» Task brief
What lines of the data below hold the string "energy"? Copy each one out.

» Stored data
☆ ☆ ☆ ☆ ☆ ☆ ☆

crystal, space group, system, functional, remark, result
PdAlF₆, P1̄, -, r2SCAN, the magnetic order is undecided, maximum local magnetic moment 0.65 μB; volume magnetization μ_0M 0.00 T; energy gain of the FM state over the most stable alternative spin configuration 0.0 meV per magnetic atom
LaLu(CN₂)₃(011̄2) slab, R3c, -, r2SCAN, -, E_surf 0.51 J m⁻²
Zn₂SiO₄-III, -, point defect Auᵢ, "r2SCAN, against HSE06's band edges", -, E_C − E_D 1.01 eV; depth ΔE of the deepest defect level from the closer of E_c and E_v 1.01 eV; acceptor level position above E_v 3.70 eV
Th(CN2)2, R-3, -, r2SCAN, -, crystallographic density D_x 3.59 g/cm³; E_hull (compound itself excluded from the hull) 122 meV per atom; cohesive energy E_c 6.42 eV per atom
SrBON, P21/c, -, "r2SCAN+U, at the ground state's structure", -, estimated depth of the Ce³⁺ 5d level below the conduction band edge 0.84 eV
GaHfV₂N₂, P6₃/mmc, -, r2SCAN, -, theoretical bandgap 0.00 eV
Sc₂Nb₅Ga₃Al₂₀, Cmmm, -, r2SCAN, -, mean atomic volume 16.1 A^3/atom
Cu₅FeS₄, R3m, -, r2SCAN, -, total magnetic moment per atom 0.00 μ_B/atom
Pd₃Au₃Zn₂Al₄(011̄4) slab, P3̄m1, -, r2SCAN, -, work function φ 4.80 eV
Ca₃Sc₄O₉, C2/m, -, HSE06, -, total magnetic moment per atom 0.00 μ_B/atom
Ta₂Nb₁₁Te₂₆, C2/c, -, r2SCAN+D4, -, theoretical bandgap 0.00 eV
Cs₂InRhTe₂Se₂, R3̄m, -, r2SCAN, -, formation energy -0.87 eV per atom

☆ ☆ ☆ ☆ ☆ ☆ ☆

» Answer area
PdAlF₆, P1̄, -, r2SCAN, the magnetic order is undecided, maximum local magnetic moment 0.65 μB; volume magnetization μ_0M 0.00 T; energy gain of the FM state over the most stable alternative spin configuration 0.0 meV per magnetic atom
Th(CN2)2, R-3, -, r2SCAN, -, crystallographic density D_x 3.59 g/cm³; E_hull (compound itself excluded from the hull) 122 meV per atom; cohesive energy E_c 6.42 eV per atom
Cs₂InRhTe₂Se₂, R3̄m, -, r2SCAN, -, formation energy -0.87 eV per atom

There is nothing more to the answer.